What needs to be done:
In the entries below, find the line containing "amorphous Fe59Zr21Co20 by" and the line containing "1.25 eV 27.5 \\". Copy those two lines and everything between them exactly, and only that.

Task inputs START

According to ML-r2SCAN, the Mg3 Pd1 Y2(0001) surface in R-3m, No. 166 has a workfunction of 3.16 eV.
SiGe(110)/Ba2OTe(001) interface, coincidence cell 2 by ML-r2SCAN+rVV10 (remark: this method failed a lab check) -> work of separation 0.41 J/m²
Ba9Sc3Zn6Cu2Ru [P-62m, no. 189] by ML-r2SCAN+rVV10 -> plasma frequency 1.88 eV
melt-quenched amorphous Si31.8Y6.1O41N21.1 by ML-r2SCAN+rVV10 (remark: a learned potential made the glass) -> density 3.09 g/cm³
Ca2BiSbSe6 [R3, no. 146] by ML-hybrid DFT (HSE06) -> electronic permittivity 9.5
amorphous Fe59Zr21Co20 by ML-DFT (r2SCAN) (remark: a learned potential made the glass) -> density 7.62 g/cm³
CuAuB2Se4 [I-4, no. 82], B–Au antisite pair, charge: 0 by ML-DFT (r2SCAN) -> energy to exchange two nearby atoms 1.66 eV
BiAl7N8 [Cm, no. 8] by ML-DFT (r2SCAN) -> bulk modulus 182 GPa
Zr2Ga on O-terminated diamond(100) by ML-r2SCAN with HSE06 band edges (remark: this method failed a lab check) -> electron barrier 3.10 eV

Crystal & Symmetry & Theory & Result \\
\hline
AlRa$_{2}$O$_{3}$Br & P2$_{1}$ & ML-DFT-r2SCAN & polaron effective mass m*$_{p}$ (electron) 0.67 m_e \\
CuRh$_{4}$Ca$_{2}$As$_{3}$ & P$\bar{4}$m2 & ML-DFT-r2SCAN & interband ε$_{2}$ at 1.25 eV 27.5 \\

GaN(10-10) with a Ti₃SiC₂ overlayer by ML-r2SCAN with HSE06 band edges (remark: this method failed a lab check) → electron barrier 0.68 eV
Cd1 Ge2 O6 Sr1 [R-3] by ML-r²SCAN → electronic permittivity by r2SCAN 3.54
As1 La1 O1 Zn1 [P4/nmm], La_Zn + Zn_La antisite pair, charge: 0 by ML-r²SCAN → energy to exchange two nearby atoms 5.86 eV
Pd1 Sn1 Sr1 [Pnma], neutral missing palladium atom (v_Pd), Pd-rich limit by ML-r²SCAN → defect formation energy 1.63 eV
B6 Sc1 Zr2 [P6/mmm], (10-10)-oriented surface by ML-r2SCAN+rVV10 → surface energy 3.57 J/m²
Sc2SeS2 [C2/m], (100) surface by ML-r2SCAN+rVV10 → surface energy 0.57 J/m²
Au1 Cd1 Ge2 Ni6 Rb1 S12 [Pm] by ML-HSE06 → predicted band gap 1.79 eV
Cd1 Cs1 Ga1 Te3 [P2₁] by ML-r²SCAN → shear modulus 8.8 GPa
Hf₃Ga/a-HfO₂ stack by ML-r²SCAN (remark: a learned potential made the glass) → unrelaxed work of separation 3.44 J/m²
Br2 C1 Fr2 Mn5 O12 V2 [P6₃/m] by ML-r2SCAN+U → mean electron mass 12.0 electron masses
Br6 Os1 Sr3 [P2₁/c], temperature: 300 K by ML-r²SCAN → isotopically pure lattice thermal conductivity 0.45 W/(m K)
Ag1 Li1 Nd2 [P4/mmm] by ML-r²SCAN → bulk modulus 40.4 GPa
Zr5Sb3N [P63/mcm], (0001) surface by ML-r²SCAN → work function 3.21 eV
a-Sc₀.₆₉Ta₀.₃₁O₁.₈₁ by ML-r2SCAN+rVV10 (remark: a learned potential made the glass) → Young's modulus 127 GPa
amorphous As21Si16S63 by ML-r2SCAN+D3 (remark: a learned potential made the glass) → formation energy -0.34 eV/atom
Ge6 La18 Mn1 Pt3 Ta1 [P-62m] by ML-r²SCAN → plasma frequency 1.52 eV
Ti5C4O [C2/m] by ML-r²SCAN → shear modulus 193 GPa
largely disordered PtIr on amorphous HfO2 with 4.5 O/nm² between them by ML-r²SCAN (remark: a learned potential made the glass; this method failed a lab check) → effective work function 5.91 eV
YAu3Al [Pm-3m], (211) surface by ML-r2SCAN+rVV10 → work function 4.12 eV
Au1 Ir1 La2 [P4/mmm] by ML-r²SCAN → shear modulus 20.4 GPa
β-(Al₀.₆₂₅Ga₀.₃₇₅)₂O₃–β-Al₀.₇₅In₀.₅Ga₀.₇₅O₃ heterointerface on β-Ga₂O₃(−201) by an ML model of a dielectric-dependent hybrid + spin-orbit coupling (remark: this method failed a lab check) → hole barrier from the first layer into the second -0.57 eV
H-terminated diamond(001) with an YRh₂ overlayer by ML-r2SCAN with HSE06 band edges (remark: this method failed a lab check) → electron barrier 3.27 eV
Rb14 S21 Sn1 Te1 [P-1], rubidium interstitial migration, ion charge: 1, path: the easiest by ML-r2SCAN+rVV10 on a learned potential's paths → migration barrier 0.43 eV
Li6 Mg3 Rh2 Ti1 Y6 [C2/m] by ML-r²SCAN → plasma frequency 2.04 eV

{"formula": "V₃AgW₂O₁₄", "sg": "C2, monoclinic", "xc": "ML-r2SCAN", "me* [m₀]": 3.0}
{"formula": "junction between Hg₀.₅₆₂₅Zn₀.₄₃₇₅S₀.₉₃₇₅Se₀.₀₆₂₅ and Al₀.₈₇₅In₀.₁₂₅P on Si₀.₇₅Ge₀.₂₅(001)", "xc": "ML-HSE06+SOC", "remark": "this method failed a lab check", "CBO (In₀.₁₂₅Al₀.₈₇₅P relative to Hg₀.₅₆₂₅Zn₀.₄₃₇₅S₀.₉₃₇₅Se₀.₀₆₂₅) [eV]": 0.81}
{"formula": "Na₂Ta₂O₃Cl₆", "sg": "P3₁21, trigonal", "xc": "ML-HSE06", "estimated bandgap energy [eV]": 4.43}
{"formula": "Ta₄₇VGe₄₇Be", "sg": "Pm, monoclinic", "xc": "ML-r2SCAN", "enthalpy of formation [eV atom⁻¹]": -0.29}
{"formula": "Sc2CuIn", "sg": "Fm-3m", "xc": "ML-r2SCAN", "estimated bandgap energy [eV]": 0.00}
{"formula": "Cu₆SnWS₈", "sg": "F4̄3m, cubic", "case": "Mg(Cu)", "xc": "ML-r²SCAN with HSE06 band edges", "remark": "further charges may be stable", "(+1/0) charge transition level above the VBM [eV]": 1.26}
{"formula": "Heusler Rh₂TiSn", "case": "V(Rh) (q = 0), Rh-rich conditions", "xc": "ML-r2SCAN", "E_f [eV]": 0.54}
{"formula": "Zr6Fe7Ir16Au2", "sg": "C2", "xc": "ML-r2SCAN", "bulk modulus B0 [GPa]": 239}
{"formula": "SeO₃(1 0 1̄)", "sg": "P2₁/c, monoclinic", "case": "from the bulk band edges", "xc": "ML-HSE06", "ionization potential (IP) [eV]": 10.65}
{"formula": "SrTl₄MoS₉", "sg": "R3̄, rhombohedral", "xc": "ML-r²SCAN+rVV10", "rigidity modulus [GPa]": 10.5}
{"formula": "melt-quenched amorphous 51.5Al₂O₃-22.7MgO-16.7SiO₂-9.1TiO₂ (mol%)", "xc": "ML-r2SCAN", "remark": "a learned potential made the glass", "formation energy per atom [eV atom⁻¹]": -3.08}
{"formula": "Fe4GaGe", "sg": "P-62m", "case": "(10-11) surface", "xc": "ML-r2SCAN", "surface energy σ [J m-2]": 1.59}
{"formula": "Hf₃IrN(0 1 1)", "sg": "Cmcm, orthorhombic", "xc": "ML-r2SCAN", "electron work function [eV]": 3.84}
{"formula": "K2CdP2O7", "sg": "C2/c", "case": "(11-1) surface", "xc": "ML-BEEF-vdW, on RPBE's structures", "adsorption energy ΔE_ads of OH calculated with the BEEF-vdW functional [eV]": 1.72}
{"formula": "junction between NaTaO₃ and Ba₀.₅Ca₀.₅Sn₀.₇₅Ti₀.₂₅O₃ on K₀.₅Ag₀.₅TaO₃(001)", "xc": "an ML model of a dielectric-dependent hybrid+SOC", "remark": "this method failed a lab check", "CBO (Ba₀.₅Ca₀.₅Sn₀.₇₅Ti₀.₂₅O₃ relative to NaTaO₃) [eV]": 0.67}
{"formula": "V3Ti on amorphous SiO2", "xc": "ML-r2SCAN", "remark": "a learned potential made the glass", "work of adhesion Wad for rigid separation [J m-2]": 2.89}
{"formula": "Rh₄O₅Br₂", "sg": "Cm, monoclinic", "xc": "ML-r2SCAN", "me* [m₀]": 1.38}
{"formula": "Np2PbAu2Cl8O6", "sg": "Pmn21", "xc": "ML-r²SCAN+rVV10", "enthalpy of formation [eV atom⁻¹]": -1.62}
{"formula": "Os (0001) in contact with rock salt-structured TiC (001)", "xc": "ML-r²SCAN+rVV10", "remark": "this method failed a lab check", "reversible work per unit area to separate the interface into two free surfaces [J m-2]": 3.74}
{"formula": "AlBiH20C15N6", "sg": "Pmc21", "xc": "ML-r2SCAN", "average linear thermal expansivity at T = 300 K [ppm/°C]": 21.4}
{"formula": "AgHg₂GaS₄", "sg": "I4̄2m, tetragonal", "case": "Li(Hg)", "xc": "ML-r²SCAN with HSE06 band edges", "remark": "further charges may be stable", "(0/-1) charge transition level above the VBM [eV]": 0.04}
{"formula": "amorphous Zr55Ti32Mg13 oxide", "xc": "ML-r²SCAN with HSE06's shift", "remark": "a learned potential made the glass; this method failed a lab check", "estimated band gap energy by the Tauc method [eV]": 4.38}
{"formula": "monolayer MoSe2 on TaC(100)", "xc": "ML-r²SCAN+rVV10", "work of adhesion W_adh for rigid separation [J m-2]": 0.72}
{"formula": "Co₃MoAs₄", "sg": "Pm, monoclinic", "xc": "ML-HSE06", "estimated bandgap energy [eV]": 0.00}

Task inputs END

Solved exercise:
amorphous Fe59Zr21Co20 by ML-DFT (r2SCAN) (remark: a learned potential made the glass) -> density 7.62 g/cm³
CuAuB2Se4 [I-4, no. 82], B–Au antisite pair, charge: 0 by ML-DFT (r2SCAN) -> energy to exchange two nearby atoms 1.66 eV
BiAl7N8 [Cm, no. 8] by ML-DFT (r2SCAN) -> bulk modulus 182 GPa
Zr2Ga on O-terminated diamond(100) by ML-r2SCAN with HSE06 band edges (remark: this method failed a lab check) -> electron barrier 3.10 eV

Crystal & Symmetry & Theory & Result \\
\hline
AlRa$_{2}$O$_{3}$Br & P2$_{1}$ & ML-DFT-r2SCAN & polaron effective mass m*$_{p}$ (electron) 0.67 m_e \\
CuRh$_{4}$Ca$_{2}$As$_{3}$ & P$\bar{4}$m2 & ML-DFT-r2SCAN & interband ε$_{2}$ at 1.25 eV 27.5 \\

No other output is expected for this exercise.